Check each line of the entries below for the word "OMat", and copy out the ones that have it.

**EXTRACTED INFORMATION**.
Content starts
Formula; System; Theory; Remark; Electric quadrupole coupling constant C_Q of the O-17 nucleus [MHz]
amorphous InGaZnO4 (a-InGaZnO4); "O atom (bonded to 3 In and 2 Ga; 3.25 Å from the defect) at an O vacancy holding one H (charge +1; as H on metal; the missing O was bonded to 2 In, 1 Ga and 1 Zn; nearest metals Ga at 2.0 Å, In at 2.3 Å, Zn at 2.3 Å, In at 2.4 Å and Zn at 3.3 Å)"; HSE06 on r2SCAN geometries; "such values missed their lab check; a learned potential made the glass; the sign means little, as η is near 1"; -2.80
Calculated properties

monoclinic Ti2CoIrSb2 [Pm]
functional: r2SCAN meta-GGA
titanium 3d occupation number per atom: 2.9
occupied Ti 3d band center relative to the valence band maximum: -1.74 eV
cobalt 3d occupation number per atom: 8.1
occupied Co 3d band center relative to the valence band maximum: -1.55 eV
iridium 5d occupation number per atom: 8.1
occupied Ir 5d band center relative to the valence band maximum: -3.08 eV

trigonal NiInGaF6 [P312]
functional: r2SCAN+U
nickel 3d occupation number per atom: 8.1
occupied Ni 3d band center relative to the valence band maximum: -3.18 eV
indium 5s occupation number per atom: 1.9
occupied In 5s band center relative to the valence band maximum: -0.90 eV
indium 5p occupation number per atom: 0.3
occupied In 5p band center relative to the valence band maximum: -4.55 eV

orthorhombic Y3CmV4O16 [C222]
functional: r2SCAN meta-GGA
yttrium 4d occupation number per atom: 1.1
occupied Y 4d band center relative to the valence band maximum: -3.33 eV
per-atom curium 6d orbital population (occupied states): 1.1
center of gravity of occupied Cm 6d states relative to the valence band edge Ev: -3.37 eV
per-atom curium 5f orbital population (occupied states): 7.1
center of gravity of occupied Cm 5f states relative to the valence band edge Ev: -0.41 eV

monoclinic Ba2CeThP4 [P2/m]
functional: r2SCAN+rVV10
thorium 5f occupation number per atom: 0.5
occupied Th 5f band center relative to the valence band maximum: -0.72 eV
phosphorus 3p occupation number per atom: 4.1
occupied P 3p band center relative to the valence band maximum: -1.14 eV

At the RPBE level, the (110) surface of CaIrSn2 [Cmcm] shows a RPBE-calculated carbon adsorption energy ΔE_C* of 2.24 eV, a DFT-RPBE CH$_3$ adsorption energy of 0.84 eV and a C adsorption energy minus CH$_3$ adsorption energy (RPBE) of 1.40 eV.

DFT results

Task: estimate the PBEsol result for cubic Ni2CoGe in F-43m, cubic.
Answer: formation energy per atom -0.18 eV atom⁻¹

Q: What does PET-OMat-S (machine-learned potential) give for orthorhombic TiRu6Al5 in Cmmm, orthorhombic?
A: The formation energy per atom is -0.67 eV atom⁻¹.

Q: What does SevenNet-l3i5 (machine-learned potential) give for tetragonal CuInOTe in P4/nmm, tetragonal?
A: The formation energy per atom is -0.64 eV atom⁻¹.

Q: What does r2SCAN give for BaRhAsO6 in P-31c?
A: The formation energy per atom is -1.67 eV atom⁻¹.

Q: What does LDA give for BaRh3Zn2 in P6/mmm?
A: The formation energy per atom is -0.28 eV atom⁻¹.

Measurements on Na3SbO4 (phase not stated) find a formation enthalpy of -352 kcal/mol (298 K).
Task: estimate the r2SCAN result for cubic Na3SbO4 in I-43m, cubic.
Answer: formation energy per atom -1.67 eV atom⁻¹

Task: estimate the HSE06 result for triclinic CsRb3Cd4O2S4 in P1, triclinic (remark: doubtful: it includes the strain energy of another functional's geometry).
Answer: formation energy per atom -1.05 eV atom⁻¹

Q: What does r2SCAN+rVV10 give for tetragonal Ge2Sn3ZnO6 in P4mm, tetragonal?
A: The formation energy per atom is -1.25 eV atom⁻¹.

Task: estimate the PBEsol result for rhombohedral Ti2CoRuSi2 in R3m, rhombohedral.
Answer: formation energy per atom -0.39 eV atom⁻¹

Q: What does HSE06 give for trigonal Pt2Ni3Ge4 in P3m1, trigonal?
A: The formation energy per atom is -0.38 eV atom⁻¹.

Task: estimate the PBEsol result for monoclinic BaSiN2O8 in C2/m, monoclinic.
Answer: formation energy per atom -1.18 eV atom⁻¹

Q: What does r2SCAN+D3(BJ)-ATM give for MoW3Te8 in P-1 (remark: doubtful: it includes the strain energy of another functional's geometry)?
A: The formation energy per atom is -0.16 eV atom⁻¹.

Task: estimate the r2SCAN result for tetragonal Sc5Au3 in P4/mmm, tetragonal.
Answer: formation energy per atom -0.63 eV atom⁻¹

Q: What does LDA give for orthorhombic Ti2MoN3 in Immm, orthorhombic?
A: The formation energy per atom is -1.90 eV atom⁻¹.

Q: What does r2SCAN give for orthorhombic Ti3Ag3Au in Amm2, orthorhombic (remark: doubtful: it includes the strain energy of another functional's geometry)?
A: The formation energy per atom is -0.13 eV atom⁻¹.

Task: estimate the PET-OMat-S (machine-learned potential) result for tetragonal Mg4ZrTaFe2Rh8 in I4/mmm, tetragonal.
Answer: formation energy per atom -0.49 eV atom⁻¹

Q: What does r2SCAN+SOC give for V substituting for Ta in TaB (Cmcm) (1 in 14)?
A: The N(E) within ~0.4 eV of EF is 0.204 states/eV per atom.

Task: estimate the BLYP result for Pd-site Pt (Pt(Pd)) in CuPd3Ba8 (R-3m) (1 out of 6).
Answer: N(E) within ~0.4 eV of EF 0.580 states/eV per atom

Task: estimate the HSE12 result for Sn3AlIr4La2 (P-4m2).
Answer: N(E) within ~0.4 eV of EF 0.469 states/eV per atom

Q: What does PBEsol give for Mo2CaGe2C (P4/mmm)?
A: The N(E) within ~0.4 eV of EF is 0.487 states/eV per atom.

Compound & Space group & Case & Theory & Remark & Result & lab value \\
\hline
Mg-Al compound MgAl$_{2}$ & I4/mmm & neutral Al$_{\mathrm{Mg}}$ center, supercell size: 27 atoms & revTPSS & - & average DOS within approximately ±0.4 eV of the Fermi level 0.401 states/eV per atom & - \\
Li-Sc compound LiSc & P4/nmm & (100) surface, 8.0 Å slab & BLYP & doubtful: it includes the strain energy of another functional's geometry & surface energy σ 0.77 J m⁻² & - \\
SnGeSb$_{2}$Te$_{2}$Se$_{3}$ & Cm & - & MACE-MPA-0 (machine-learned potential) & - & ΔH$_{f}$ -0.20 eV per atom & - \\
La-Hg compound LaHg & P4/mmm & Cd$_{\mathrm{Hg}}$ center, doped with 25% cadmium and biaxially strained by +3% in the (001) plane & r2SCAN & - & average DOS within approximately ±0.4 eV of the Fermi level 1.094 states/eV per atom & - \\
AgInTe$_{2}$ (silver indium telluride) & I-42d & (110) surface, 9.3 Å slab & HSE06@PBE & - & computed energy band gap 1.65 eV & bulk AgInTe2 (I-42d): band gap = 1.0 eV \\
1T'-MoTe$_{2}$ & - & - & LDA & - & average DOS within approximately ±0.4 eV of the Fermi level 0.355 states/eV per atom & - \\
Ru-Cu compound Ru$_{3}$Cu & P-6m2 & (11-20) surface, 4.1 Å slab & PBE & - & average DOS within approximately ±0.2 eV of the Fermi level 1.525 states/eV per atom & - \\
GeBiSbTe4 & R3m & - & rev-vdW-DF2 & - & cell parameter a 4.320 Å; c-axis length 41.36 Å; density ρ 6.809 g/cm^3; average nearest-neighbor distance 3.023 Å; average layer-to-layer distance 13.79 Å & - \\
Content ends
**EXPECTED ANSWER**.
Q: What does PET-OMat-S (machine-learned potential) give for orthorhombic TiRu6Al5 in Cmmm, orthorhombic?
Task: estimate the PET-OMat-S (machine-learned potential) result for tetragonal Mg4ZrTaFe2Rh8 in I4/mmm, tetragonal.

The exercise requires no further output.